**THE TASK**: The answer is the number of lines in the data that contain the word "orthorhombic"; give it alone.

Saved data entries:
■ ■ ■ ■
{"compound": "In2Cu2Se3S", "space_group": "C2, monoclinic", "method": "r²SCAN", "n-type DOS effective mass [m_e]": 0.045, "effective density of states for electrons at room temperature [per cm³]": 2.4e+17, "energy of the next conduction band above the lowest one [eV]": 1.87, "m_h [m_e]": 0.88, "m*_DOS,h [m_e]": 1.5, "effective density of states in the valence band at room temperature [per cm³]": 4.7e+19}
{"compound": "SrAl2As2O7", "space_group": "R32", "method": "r²SCAN", "n-type DOS effective mass [m_e]": 4.6, "effective density of states for electrons at room temperature [per cm³]": 2.5e+20, "energy of the next conduction band above the lowest one [eV]": 0.80, "m_h [m_e]": 8.6, "m*_DOS,h [m_e]": 19, "effective density of states in the valence band at room temperature [per cm³]": 2e+21}
{"compound": "ZnSrO2", "space_group": "I-42d, tetragonal", "method": "r²SCAN", "n-type DOS effective mass [m_e]": 0.36, "effective density of states for electrons at room temperature [per cm³]": 5.4e+18, "energy of the next conduction band above the lowest one [eV]": 2.35, "m_h [m_e]": 1.7, "m*_DOS,h [m_e]": 1.9, "effective density of states in the valence band at room temperature [per cm³]": 6.4e+19}
{"compound": "Rb2U3SnS8", "space_group": "R3m", "method": "r2SCAN+rVV10", "n-type DOS effective mass [m_e]": 5.4, "effective density of states for electrons at room temperature [per cm³]": 3.1e+20, "gap to the next-higher conduction band in the same spin channel [eV]": 0.04, "separation between the spin-up and spin-down conduction band minima [eV]": 0.67, "m_h [m_e]": 11, "m*_DOS,h [m_e]": 7.7}
{"compound": "U2Rb3Ge2O11", "space_group": "P2_1/c, monoclinic", "method": "r2SCAN+U", "n-type DOS effective mass [m_e]": 22, "effective density of states for electrons at room temperature [per cm³]": 2.6e+21, "gap to the next-higher conduction band in the same spin channel [eV]": 0.00, "separation between the spin-up and spin-down conduction band minima [eV]": 0.01, "m*_DOS,h [m_e]": 24, "effective density of states in the valence band at room temperature [per cm³]": 2.9e+21}
{"compound": "WZrBaN4", "space_group": "P2_1/m, monoclinic", "method": "r²SCAN", "n-type DOS effective mass [m_e]": 2.3, "effective density of states for electrons at room temperature [per cm³]": 8.7e+19, "energy of the next conduction band above the lowest one [eV]": 0.10, "m_h [m_e]": 1.6, "m*_DOS,h [m_e]": 4.0, "effective density of states in the valence band at room temperature [per cm³]": 2e+20}
{"compound": "SmPr2K3Se6", "space_group": "C2/m, monoclinic", "method": "r2SCAN+rVV10", "n-type DOS effective mass [m_e]": 1.3, "effective density of states for electrons at room temperature [per cm³]": 3.9e+19, "energy of the next conduction band above the lowest one [eV]": 0.36, "m_h [m_e]": 0.75, "m*_DOS,h [m_e]": 1.4, "effective density of states in the valence band at room temperature [per cm³]": 4.1e+19}
{"compound": "RhK2Br5", "space_group": "Cmcm, orthorhombic", "method": "r2SCAN+rVV10", "n-type DOS effective mass [m_e]": 1.6, "effective density of states for electrons at room temperature [per cm³]": 5.3e+19, "energy of the next conduction band above the lowest one [eV]": 0.89, "m_h [m_e]": 4.2, "m*_DOS,h [m_e]": 8.7, "effective density of states in the valence band at room temperature [per cm³]": 6.5e+20}
{"compound": "AgSrSeF", "space_group": "P4/nmm, tetragonal", "method": "r²SCAN", "n-type DOS effective mass [m_e]": 0.31, "effective density of states for electrons at room temperature [per cm³]": 4.4e+18, "energy of the next conduction band above the lowest one [eV]": 2.03, "m_h [m_e]": 0.95, "m*_DOS,h [m_e]": 3.5, "effective density of states in the valence band at room temperature [per cm³]": 1.7e+20}
{"compound": "PbAgCsF6", "space_group": "P312, trigonal", "method": "r²SCAN", "n-type DOS effective mass [m_e]": 1.1, "effective density of states for electrons at room temperature [per cm³]": 2.8e+19, "energy of the next conduction band above the lowest one [eV]": 3.49, "m*_DOS,h [m_e]": 45, "effective density of states in the valence band at room temperature [per cm³]": 7.5e+21, "energy offset between the first and second valence bands [eV]": 0.00}
{"compound": "Pr2I6O18", "space_group": "P2_1/c, monoclinic", "method": "r²SCAN", "n-type DOS effective mass [m_e]": 5.4, "effective density of states for electrons at room temperature [per cm³]": 3.2e+20, "energy of the next conduction band above the lowest one [eV]": 0.00, "m_h [m_e]": 5.8, "m*_DOS,h [m_e]": 5.3, "effective density of states in the valence band at room temperature [per cm³]": 3.1e+20}
{"compound": "ScTmO2Se", "space_group": "P2_1/m, monoclinic", "method": "r²SCAN", "n-type DOS effective mass [m_e]": 1.4, "effective density of states for electrons at room temperature [per cm³]": 4.1e+19, "energy of the next conduction band above the lowest one [eV]": 0.00, "m_h [m_e]": 0.74, "m*_DOS,h [m_e]": 1.9, "effective density of states in the valence band at room temperature [per cm³]": 6.7e+19}
{"compound": "huntite-type DyAl3B4O12", "method": "r²SCAN", "n-type DOS effective mass [m_e]": 5.4, "effective density of states for electrons at room temperature [per cm³]": 3.2e+20, "energy of the next conduction band above the lowest one [eV]": 0.47, "m_h [m_e]": 39, "m*_DOS,h [m_e]": 27, "effective density of states in the valence band at room temperature [per cm³]": 3.6e+21}
{"compound": "CuBC4N4", "space_group": "P-43m, cubic", "method": "r²SCAN", "n-type DOS effective mass [m_e]": 12, "effective density of states for electrons at room temperature [per cm³]": 1.1e+21, "energy of the next conduction band above the lowest one [eV]": 0.00, "m_h [m_e]": 6.5, "m*_DOS,h [m_e]": 20, "effective density of states in the valence band at room temperature [per cm³]": 2.2e+21}
{"compound": "USc2Tl2S6", "space_group": "C2/m, monoclinic", "method": "r2SCAN+rVV10", "n-type DOS effective mass [m_e]": 4.9, "effective density of states for electrons at room temperature [per cm³]": 2.7e+20, "gap to the next-higher conduction band in the same spin channel [eV]": 0.23, "m_h [m_e]": 11, "m*_DOS,h [m_e]": 9.8, "effective density of states in the valence band at room temperature [per cm³]": 7.7e+20}
{"compound": "GaCeO3", "space_group": "Pnma, orthorhombic", "method": "r2SCAN+U", "n-type DOS effective mass [m_e]": 19, "effective density of states for electrons at room temperature [per cm³]": 2.1e+21, "gap to the next-higher conduction band in the same spin channel [eV]": 0.00, "separation between the spin-up and spin-down conduction band minima [eV]": 0.07, "m_h [m_e]": 19, "m*_DOS,h [m_e]": 8.1}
■ ■ ■ ■
**WRITTEN SOLUTION**: 2